Activity: Where a line of the records holds the string "potential", copy that line.
=== Data shown ===
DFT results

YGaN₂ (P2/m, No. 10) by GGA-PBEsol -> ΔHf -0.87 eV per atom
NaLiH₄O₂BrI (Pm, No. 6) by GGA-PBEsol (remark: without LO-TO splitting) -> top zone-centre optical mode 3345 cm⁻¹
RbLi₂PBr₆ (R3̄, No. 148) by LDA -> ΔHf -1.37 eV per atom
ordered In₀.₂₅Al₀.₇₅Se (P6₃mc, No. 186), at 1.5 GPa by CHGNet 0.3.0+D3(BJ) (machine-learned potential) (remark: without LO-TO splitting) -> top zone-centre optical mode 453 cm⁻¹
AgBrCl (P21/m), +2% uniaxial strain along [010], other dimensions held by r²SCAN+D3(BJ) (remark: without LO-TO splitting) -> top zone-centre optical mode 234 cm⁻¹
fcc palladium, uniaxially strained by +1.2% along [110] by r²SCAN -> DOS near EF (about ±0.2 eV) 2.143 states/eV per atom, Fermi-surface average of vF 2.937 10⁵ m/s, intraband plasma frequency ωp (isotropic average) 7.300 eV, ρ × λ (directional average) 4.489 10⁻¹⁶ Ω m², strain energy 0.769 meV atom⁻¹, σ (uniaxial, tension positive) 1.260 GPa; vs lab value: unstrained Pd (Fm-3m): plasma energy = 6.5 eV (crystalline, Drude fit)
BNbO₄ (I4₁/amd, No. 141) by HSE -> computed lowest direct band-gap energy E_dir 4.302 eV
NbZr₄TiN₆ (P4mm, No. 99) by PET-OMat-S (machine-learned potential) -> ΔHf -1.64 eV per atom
===
Task output:
ordered In₀.₂₅Al₀.₇₅Se (P6₃mc, No. 186), at 1.5 GPa by CHGNet 0.3.0+D3(BJ) (machine-learned potential) (remark: without LO-TO splitting) -> top zone-centre optical mode 453 cm⁻¹
NbZr₄TiN₆ (P4mm, No. 99) by PET-OMat-S (machine-learned potential) -> ΔHf -1.64 eV per atom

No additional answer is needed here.